#### Your assignment:
Going down the data below, set down exactly the line with "Cu3AsS4 (P-43m), Se" and each line after it through the line with "Ga8As3Sb5 (P1), P"; no other lines.

#### Material supplied:
TaNbRu3 (Cmcm); r2SCAN-L; density of states within about 0.4 eV of the Fermi level: 0.696 states/eV per atom
Hf4 Ir3 Zn1 (I4/mmm), neutral hafnium on the zinc site, 32-atom host supercell; DFT-r2SCAN; density of states within about 0.4 eV of the Fermi level: 0.622 states/eV per atom
Mo3 Nb1 Ta4 (Pmmm), neutral helium interstitial defect, 32-atom host supercell; DFT-HSE06; density of states within about 0.4 eV of the Fermi level: 0.722 states/eV per atom
Ir6 Nb1 V1 (P$\bar{6}$m2); AM05; density of states within about 0.4 eV of the Fermi level: 0.459 states/eV per atom; energy of mixing from VIr3 and NbIr3 in the P63/mmc structure: 21.85 meV/atom
Al8 Hf3 Sc1 (P3m1), neutral nitrogen interstitial defect, 36-atom host supercell; DFT-HSE06; density of states within about 0.4 eV of the Fermi level: 0.277 states/eV per atom
Ag1 W3 (Pm$\bar{3}$m), substitutional niobium impurity at the tungsten site, sublattice concentration 1/24; DFT-HSE06; density of states within about 0.4 eV of the Fermi level: 0.462 states/eV per atom
Co1 Ni2 Si4 Ti2 (P3m1), neutral nickel on the cobalt site, 36-atom host supercell; r2SCAN+rVV10; density of states within about 0.4 eV of the Fermi level: 0.256 states/eV per atom
Fe1 Pt4 (R$\bar{3}$m), substitutional aluminum impurity at the iron site, sublattice concentration 1/7; DFT-r2SCAN; density of states within about 0.4 eV of the Fermi level: 0.941 states/eV per atom; spin polarisation near the Fermi level: -9.03 %; net spin moment of the cell: 23.5 μB; largest spin moment on one atom: 3.172 μB
Pt3 S1 Se3 Te2 (Cm), neutral platinum vacancy (next to 5 Se and 1 Te), 27-atom host supercell; HSE06+D3(BJ) (remark: doubtful: the average over energy may be far from the value at the Fermi level itself, and can even change the other way); density of states within about 0.4 eV of the Fermi level: 0.136 states/eV per atom
Al1 Au2 Mg3 Y3 (P31m), substitutional lead impurity at the magnesium site, sublattice concentration 1/9; revTPSS; density of states within about 0.4 eV of the Fermi level: 0.544 states/eV per atom
Pd13 Si2 (P$\bar{1}$), substitutional arsenic impurity at the silicon site, sublattice concentration 1/4; r2SCAN+SOC; density of states within about 0.4 eV of the Fermi level: 0.773 states/eV per atom
YSc2O4 (Cmcm), neutral O interstitial, 42-atom cell; HSEsol; density of states within about 0.4 eV of the Fermi level: 0.095 states/eV per atom
Cu3AsS4 (P-43m), Se substituting for S, 1 in 16; mBEEF; density of states within about 0.4 eV of the Fermi level: 0.359 states/eV per atom
ZrPtNi2Pd2 (Imm2); DFT (LDA); density of states within about 0.4 eV of the Fermi level: 0.924 states/eV per atom
Ga8As3Sb5 (P1), P substituting for Sb (site 5 of 5), 1 in 10; DFT-PBEsol; density of states within about 0.4 eV of the Fermi level: 0.048 states/eV per atom
Zr3NbCu2 (P4/mmm), Sc substituting for Nb, 1 in 4; optB88-vdW; density of states within about 0.4 eV of the Fermi level: 1.097 states/eV per atom
Ti7GaN2 (Fm-3m); DFT-PBEsol (remark: doubtful: the average over energy may be far from the value at the Fermi level itself, and can even change the other way); density of states within about 0.4 eV of the Fermi level: 0.869 states/eV per atom
Al1 Cu4 Ge3 Y2 (C222), substitutional zinc impurity at the germanium site (5-fold site), sublattice concentration 1/9; DFT-r2SCAN; density of states within about 0.4 eV of the Fermi level: 0.312 states/eV per atom
Pt2 Sn3 (P6$_3$/mmc), substitutional copper impurity at the platinum site, 25% Cu doping; rev-vdW-DF2; density of states within about 0.4 eV of the Fermi level: 0.360 states/eV per atom
Ca3 Ga3 Ni2 (P2$_1$/m), substitutional hafnium impurity at the calcium site (9-fold site), sublattice concentration 1/12; DFT-PBEsol; density of states within about 0.4 eV of the Fermi level: 0.654 states/eV per atom
Al4 As3 Ga2 N3 (P3m1), substitutional tellurium impurity at the arsenic site (next to 1 Al and 3 Ga), sublattice concentration 1/9; DFT-HSE06; density of states within about 0.4 eV of the Fermi level: 0.090 states/eV per atom
A15 Nb$_3$Pt (Pm$\bar{3}$n); HSE03 (remark: doubtful: the average over energy may be far from the value at the Fermi level itself, and can even change the other way); density of states within about 0.4 eV of the Fermi level: 0.970 states/eV per atom
HfV3In2C2 (P3m1); HISS; density of states within about 0.4 eV of the Fermi level: 0.375 states/eV per atom
Mo3 Nb1 Se4 Te4 (P3m1); BEEF-vdW; density of states within about 0.4 eV of the Fermi level: 0.346 states/eV per atom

DFT results

α-quartz SiO2 (P3221, No. 154), fluorine–nitrogen complex (F(i)–N(O)), charge -1, C1 symmetry by HSE06 at r2SCAN's lattice → mean N–Si distance (defect N to 2 Si neighbours) 1.712 Å, length of the defect's F-Si bond 1.715 Å
MoI/Mo(321) by optB88-vdW//rev-vdW-DF2 (remark: the same calculation in rev-vdW-DF2 missed its lab check; some starts fell apart, so it may be short-lived) → ΔEf (vs. Mo(s), HI(g), H2(g)) -2.27 eV
amorphous InGaZnO4, O atom (neighbours Zn at 1.96 Å (which has 5 O), Zn at 2.01 Å (4 O), In at 2.11 Å (5 O), Ga at 2.18 Å (5 O); 3.49 Å from the defect) at an O vacancy holding one H (charge 0; as H on metal; the missing O was bonded to 2 In, 1 Ga and 1 Zn; nearest metals Ga at 2.1 Å, In at 2.2 Å, Zn at 2.3 Å, In at 2.3 Å and Zn at 3.3 Å) by r²SCAN (remark: a learned potential made the glass; the structure isn't a minimum in HSE06; it may ionize in a larger cell; this form is never the stable one in HSE06) → Ns↑ − Ns↓ in the atom's PAW sphere 0.009 electrons, p component of the local spin magnetization in the PAW sphere 0.061 electrons
gas-phase reaction Al(CH3CH(CH3)O)(CH3)2 + Si(OCH3)(OSiH3)3 → Al(CH3CH(CH3)O)(CH3O)(CH3) + Si(CH3)(OSiH3)3, second reactant: a molecular model of a methoxy group; surface modeled: silica by transition-state theory with Eckart tunneling on ωB97M-V//ωB97X-D3(BJ) (remark: not checked against measurements) → log10 of the per-collision reaction probability at 100 °C in the high-pressure limit -12.8, log10 of the per-collision reaction probability at 200 °C in the high-pressure limit -12.2, log10 of the per-collision reaction probability at 300 °C in the high-pressure limit -11.7, log10 of the per-collision reaction probability at 400 °C in the high-pressure limit -11.3
the gas-phase dissociative ionization e⁻ + Ta(SiMe3)Cl4 → Ta(SiMe3)Cl3 + Cl⁺ + 2 e⁻ by B2GP-PLYP-D3(BJ)//ωB97X-D3(BJ) (remark: not checked against measurements) → thermodynamic threshold energy at 0 K 16.90 eV
Si2N2O (Cmc21, No. 36), copper-for-silicon substitution (Cu(Si)), charge +1, spin 2, about C1 symmetry, nucleus: N with 2 Si at 1.74 to 1.75 Å and 1 Cu at 1.97 Å, 1.97 Å from the atom with the most spin by HSE06 → principal component of A(¹⁴N) with the smallest absolute value 1.34 MHz, ¹⁴N A-tensor eigenvalue of intermediate magnitude 5.06 MHz, ¹⁴N HFC tensor principal value of greatest magnitude 29.5 MHz, core spin-polarisation contribution to the ¹⁴N Fermi contact term -10.2 MHz
oxygen interstitial near the heterointerface of an amorphous Al2O3 film on amorphous InGaZn4O7, 2.3 Å into the amorphous Al2O3 from interface 2, bonded to 3 Al at charge 0, bonded to 3 Al at charge -2, Fermi level at the VBM of amorphous InGaZn4O7, against O2 molecules by r²SCAN (remark: one site in one model; the defect moves or rebonds away from this site; not converged with the cell's size; not checked against measurements) → formation energy (q = -1) 1.26 eV, formation energy (q = -2) 1.87 eV
the reaction SiBrCH3* → CH3* + SiBr* on Si-terminated Mo3Si(110) by optB88-vdW//rev-vdW-DF2 (remark: not checked against measurements) → ΔEr (each adsorbed species calculated separately) 0.33 eV
reaction Rh(cod)(Cp)* → Rh(cod)* + (Cp)* on Rh(111) precovered with 10.2 H per nm², 1.57 nm² cell, cod: 1,5-cyclooctadiene by RPBE//rev-vdW-DF2 (remark: the saddle is mainly another motion than the bond's breaking; the reactant is unbound in this method, so this means little) → energy barrier for the surface reaction from the adsorbed initial state 0.79 eV
V_O near the m-HfO2(001)/a-SiO2 interface, 2.2 Å into the amorphous SiO2 from interface 1, total charge 0, reaction: among the atoms of Si-Si + HF, a step that breaks Hf-F, O-Si, Si-F, Si-O and Si-H and forms Si-H and Si-F by RPBE (remark: one path at one site in one model; a more direct path may be much lower; not checked against measurements) → activation energy of the forward reaction 1.64 eV, reverse reaction barrier 0.37 eV
interstitial H in amorphous In-Ga-Zn oxide (In:Ga:Zn = 5:1:6), 162-atom sample no. 7 by DD-PBE0 + transition-state theory with r2SCAN prefactors (remark: a learned potential made the glass; the activation energy is too high, to judge by measurements) → activation energy of the defect diffusion coefficient, charge +1, 100–400 °C 1.10 eV, log10 of the Arrhenius prefactor of the diffusivity in cm²/s for charge +1 between 100 and 400 °C -1.6
w-AlN, zinc-for-aluminum substitution (Zn(Al)), charge -1, no free-carrier scattering, 1e20 defects/cm³, averaged over directions by PBEsol (partly with r2SCAN force constants) + T-matrix and Boltzmann transport (remark: the same calculation in r2SCAN missed its lab check on dopants that give free carriers; the defect's scattering is probably a little low) → drop in κ_lat at room temperature 52 %, defect-induced thermal resistivity at room temperature 3.4 m K/kW
interstitial H near the SiO2/Si(111) interface, 5.3 Å into the amorphous SiO2 from interface 2, bonded to 1 O at charge +1, bonded to 1 Si at charge -1 by HSE06 (remark: one site in one model; this method missed its lab check) → Et − Ev (+1/-1), Si 1.12 eV, CTL (+1/-1) depth below the Si CBM 0.01 eV, Fermi level above the amorphous SiO2 VBM at which charge states +1 and -1 have equal formation energy 4.70 eV, (+1/-1) charge transition level below the CBM of amorphous SiO2 2.77 eV
an isolated pair of neutral V and Lu atoms, lowest electronic state found, head-on collision, by centre-of-mass energy by scalar-relativistic ωB97M-V (remark: not checked against measurements) → minimum interatomic separation R_min in a collision at 1000 eV 0.616 Å, minimum interatomic separation R_min in a collision at 3000 eV 0.4431 Å
SiO2 on the polar faces of 4H-SiC (model 4), C atom (bonded to 3 C at 1.63 to 1.64 Å and 1 Cl at 1.79 Å; bonded to the added Cl; 0.9 Å into the 4H-SiC from the interface at the Si face (0001) of 4H-SiC) at a C dangling bond (backed by three C, a C on a Si site of the top layer) with added Cl (charge 0; at the interface at the Si face (0001) of 4H-SiC) in a stack by PBEsol ΔSCF on HSE06 geometries (remark: atoms' shifts narrowly missed their lab check; one small model of the interface) → C 1s BE shift vs. the same atom without the defect 1.29 eV, C 1s binding-energy shift excluding final-state screening, vs. the same atom with no defect 1.52 eV, final-state contribution to the C 1s core-level shift relative to the same atom without the defect -0.23 eV
Mo substituting on the Si site at the (211) twin interface in C11b-type MoSi2, substituting for Si 0.7 Å from the boundary plane, one antisite atom per 0.85 nm² by r²SCAN (remark: not checked against measurements) → E_seg vs. substitutional solute in bulk MoSi2 (E_seg < 0: segregation favored) -2.00 eV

#### Result:
Cu3AsS4 (P-43m), Se substituting for S, 1 in 16; mBEEF; density of states within about 0.4 eV of the Fermi level: 0.359 states/eV per atom
ZrPtNi2Pd2 (Imm2); DFT (LDA); density of states within about 0.4 eV of the Fermi level: 0.924 states/eV per atom
Ga8As3Sb5 (P1), P substituting for Sb (site 5 of 5), 1 in 10; DFT-PBEsol; density of states within about 0.4 eV of the Fermi level: 0.048 states/eV per atom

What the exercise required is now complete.